The span to repeat in the listing below runs from the line containing "Ge -5.435 8.531 32.676" to the line containing "Se -0.114 12.097 40.57", inclusive. Repeat it exactly, and only it.
::::
Relaxed structures: Ama2 Sr2GeSe4(100) on F-43m GaN(110)

2 cells of Sr2GeSe4(100) on 6 of GaN(110), with [001] along [1-1-1]; the film is strained by +4.7% and +4.3% in the plane and −3.8% along its normal. The learned potential PET-MAD placed the film on the substrate, for up to three pairs of terminations. DFT then relaxed up to 6 Å on each side of the interface, with the rest of the substrate held and the rest of the film rigid, and the same atoms of each slab alone.

The interface (72 Ga, 8 Ge, 72 N, 32 Se and 16 Sr atoms), relaxed in r2SCAN+rVV10:
200
Lattice="6.359 4.4965 0 -6.359 8.993 0 0 0 51.2" pbc="T T F"
N 0.003 3.362 6.688
N 3.182 3.362 6.688
N -3.177 7.858 6.688
N 0.003 7.858 6.688
N 3.182 7.858 6.688
N 0.003 12.355 6.688
Ga -1.588 2.466 6.916
Ga 1.592 2.466 6.916
Ga -4.767 6.962 6.916
Ga -1.588 6.962 6.916
Ga 1.592 6.962 6.916
Ga -1.588 11.459 6.916
Ga 0.002 0.015 8.246
Ga -3.177 4.512 8.246
Ga 0.002 4.512 8.246
Ga 3.182 4.512 8.246
Ga -3.177 9.008 8.246
Ga 0.002 9.008 8.246
N -1.588 5.612 8.286
N 1.591 5.612 8.286
N 4.771 5.612 8.286
N -4.768 10.109 8.286
N -1.588 10.109 8.286
N 1.591 10.109 8.286
Ga -1.589 2.258 9.898
Ga 1.591 2.258 9.898
N 0.001 3.382 9.87
N 3.18 3.382 9.87
Ga -4.768 6.754 9.898
Ga -1.589 6.754 9.898
Ga 1.591 6.754 9.898
N -3.179 7.878 9.87
N 0.001 7.878 9.87
N 3.18 7.878 9.87
Ga -1.589 11.251 9.898
N 0.001 12.375 9.87
Ga 0 0 11.463
N 1.59 1.124 11.463
Ga -3.179 4.497 11.463
Ga 0 4.497 11.463
Ga 3.18 4.497 11.463
N -1.59 5.621 11.463
N 1.59 5.621 11.463
N 4.769 5.621 11.463
Ga -3.179 8.993 11.463
Ga 0 8.993 11.463
N -1.59 10.117 11.463
N 1.59 10.117 11.463
Ga -1.59 2.248 13.053
Ga 1.59 2.248 13.053
N 0 3.372 13.053
N 3.179 3.372 13.053
Ga -4.769 6.745 13.053
Ga -1.59 6.745 13.053
Ga 1.59 6.745 13.053
N -3.179 7.869 13.053
N 0 7.869 13.053
N 3.179 7.869 13.053
Ga -1.59 11.241 13.053
N 0 12.365 13.053
Ga 0 0 14.643
N 1.59 1.124 14.643
Ga -3.18 4.496 14.643
Ga 0 4.497 14.643
Ga 3.18 4.497 14.643
N -1.59 5.621 14.643
N 1.59 5.621 14.643
N 4.769 5.621 14.643
Ga -3.179 8.993 14.643
Ga 0 8.993 14.643
N -1.59 10.117 14.643
N 1.59 10.117 14.643
Ga -1.59 2.248 16.233
Ga 1.59 2.248 16.233
N 0 3.372 16.233
N 3.179 3.372 16.233
Ga -4.769 6.745 16.233
Ga -1.59 6.745 16.233
Ga 1.59 6.745 16.233
N -3.179 7.869 16.233
N 0 7.869 16.233
N 3.179 7.869 16.233
Ga -1.59 11.241 16.233
N 0 12.365 16.233
Ga 0 0 17.823
N 1.59 1.124 17.823
Ga -3.179 4.497 17.823
Ga 0 4.497 17.823
Ga 3.18 4.497 17.823
N -1.59 5.621 17.823
N 1.59 5.621 17.823
N 4.769 5.621 17.823
Ga -3.179 8.993 17.823
Ga 0 8.993 17.823
N -1.59 10.117 17.823
N 1.59 10.117 17.823
Ga 1.592 2.248 19.398
Ga -1.593 2.254 19.403
N 0 3.373 19.402
N 3.18 3.367 19.402
Ga -4.763 6.746 19.413
Ga -1.599 6.739 19.424
Ga 1.596 6.743 19.413
N -3.176 7.872 19.426
N -0.001 7.86 19.403
N 3.177 7.874 19.413
Ga -1.592 11.236 19.413
N 0 12.355 19.397
Ga 0.007 0.007 20.959
Ga -0.013 4.509 20.977
Ga 3.182 4.498 20.975
N -1.603 5.628 21.02
N 1.589 5.615 20.993
N 4.767 5.615 20.966
Ga -3.166 8.993 21.033
Ga -0.001 9.001 20.956
Ga 3.17 8.992 21.014
N -4.758 10.111 20.957
N -1.585 10.127 21.006
N 1.59 10.129 21.006
N -0.024 3.328 22.532
Ga 1.592 2.258 22.551
N 3.172 3.377 22.592
Ga 1.591 6.719 22.619
Ga 4.731 6.742 22.581
Ga -4.718 6.792 22.608
N 0 7.819 22.569
N 3.159 7.863 22.601
Ga -1.587 11.282 22.621
N 0.021 12.359 22.571
Ga -1.609 6.713 22.673
N -3.145 7.9 22.682
Ga 0.016 9.237 23.807
Ga -0.011 0.266 23.904
Ga -0.017 4.48 24.033
Ga 3.16 4.69 24.026
N 1.564 1.173 24.085
N 4.747 5.609 24.128
N 1.622 10.108 24.15
Ga -3.147 4.528 24.198
N -1.546 5.576 24.247
N 1.513 5.564 24.191
Ga -3.172 9.251 24.195
N -1.516 10.156 24.191
Se 2.928 7.451 26.093
Sr -0.071 6.652 26.2
Sr 1.112 11.045 26.354
Se -3.615 9.07 26.702
Se 0.249 3.65 26.86
Se 4.651 3.484 27.066
Ge -2.005 3.911 27.666
Se -2.534 6.173 27.867
Ge -2.055 10.304 28.022
Se -0.05 9.08 28.269
Sr 0.236 0.987 28.6
Se 4.048 7.132 29.643
Sr 2.492 4.465 29.696
Se -3.354 10.447 29.968
Sr 2.196 10.253 30.313
Se -0.236 5.505 30.778
Se -0.236 12.25 30.778
Se 1.304 1.896 32.677
Sr -1.6 3.296 32.678
Se 3.079 5.24 32.678
Ge 0.924 6.283 32.676
Se -3.28 7.489 32.678
Ge -5.435 8.531 32.676
Se 1.304 8.64 32.677
Sr -1.6 10.041 32.678
Se -0.235 5.503 34.574
Se -0.235 12.248 34.574
Sr 2.34 3.595 35.151
Sr -4.019 5.844 35.151
Se 3.277 7.282 35.728
Se -3.082 9.53 35.728
Se 0.392 3.179 37.629
Ge -1.963 3.606 37.63
Se 4.132 3.739 37.63
Se -2.227 5.987 37.63
Sr 0.744 6.718 37.626
Sr -5.615 8.966 37.626
Se 0.392 9.924 37.629
Ge -1.963 10.351 37.63
Se 3.272 7.282 39.528
Se -3.088 9.53 39.528
Sr 2.299 3.508 40.106
Sr -3.888 5.926 40.212
Se -0.114 12.097 40.57
Se -0.157 5.625 40.651
Sr -1.295 9.576 42.133
Sr -1.62 3.474 42.422
Se 3.301 5.25 42.401
Se 0.986 1.717 42.626
Ge 1.129 6.234 42.562
Ge -5.593 8.302 42.645
Se 1.546 8.543 42.758
Se -3.416 7.455 42.926
Se -0.711 11.833 44.249
Se 0.103 5.233 44.432
Sr 2.603 3.42 44.522

The strained slab of Ama2 Sr2GeSe4(100) alone (8 Ge, 32 Se and 16 Sr atoms), relaxed in r2SCAN+rVV10:
56
Lattice="6.359 4.4965 0 -6.359 8.993 0 0 0 32" pbc="T T F"
Sr -4.092 6.153 6.602
Se 3.151 7.706 6.722
Se -3.603 9.227 6.898
Se 4.056 3.651 8.227
Se 0.393 3.471 8.396
Se 0.137 9.722 8.538
Ge -2.22 10.308 8.515
Ge -1.932 3.859 8.591
Se -2.134 6.237 8.736
Sr 0.916 6.67 8.717
Sr 0.423 0.435 9.005
Se 3.422 7.343 10.505
Se -3.177 9.703 10.587
Sr 2.452 3.721 10.945
Sr -4.103 5.87 11.042
Se -0.235 5.525 11.625
Se -0.235 12.27 11.625
Se 1.304 1.916 13.524
Sr -1.599 3.316 13.525
Se 3.08 5.261 13.526
Ge 0.925 6.304 13.523
Se -3.279 7.509 13.526
Ge -5.434 8.552 13.523
Se 1.304 8.661 13.524
Sr -1.599 10.061 13.525
Se -0.235 5.523 15.421
Se -0.235 12.268 15.421
Sr 2.341 3.616 15.999
Sr -4.018 5.864 15.999
Se 3.278 7.302 16.575
Se -3.081 9.55 16.575
Se 0.392 3.199 18.477
Ge -1.962 3.626 18.477
Se 4.133 3.759 18.477
Se -2.226 6.007 18.477
Sr 0.745 6.738 18.473
Sr -5.614 8.987 18.473
Se 0.392 9.944 18.477
Ge -1.962 10.371 18.477
Se 3.272 7.303 20.375
Se -3.087 9.551 20.375
Sr 2.299 3.528 20.953
Sr -3.887 5.946 21.059
Se -0.114 12.117 21.418
Se -0.156 5.645 21.498
Sr -1.294 9.597 22.98
Se 3.301 5.271 23.248
Sr -1.619 3.495 23.269
Ge 1.13 6.254 23.41
Se 0.987 1.738 23.473
Ge -5.593 8.322 23.492
Se 1.547 8.564 23.605
Se -3.415 7.476 23.773
Se -0.71 11.853 25.097
Se 0.104 5.254 25.279
Sr 2.604 3.44 25.369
::::
*Your solution*.
Ge -5.435 8.531 32.676
Se 1.304 8.64 32.677
Sr -1.6 10.041 32.678
Se -0.235 5.503 34.574
Se -0.235 12.248 34.574
Sr 2.34 3.595 35.151
Sr -4.019 5.844 35.151
Se 3.277 7.282 35.728
Se -3.082 9.53 35.728
Se 0.392 3.179 37.629
Ge -1.963 3.606 37.63
Se 4.132 3.739 37.63
Se -2.227 5.987 37.63
Sr 0.744 6.718 37.626
Sr -5.615 8.966 37.626
Se 0.392 9.924 37.629
Ge -1.963 10.351 37.63
Se 3.272 7.282 39.528
Se -3.088 9.53 39.528
Sr 2.299 3.508 40.106
Sr -3.888 5.926 40.212
Se -0.114 12.097 40.57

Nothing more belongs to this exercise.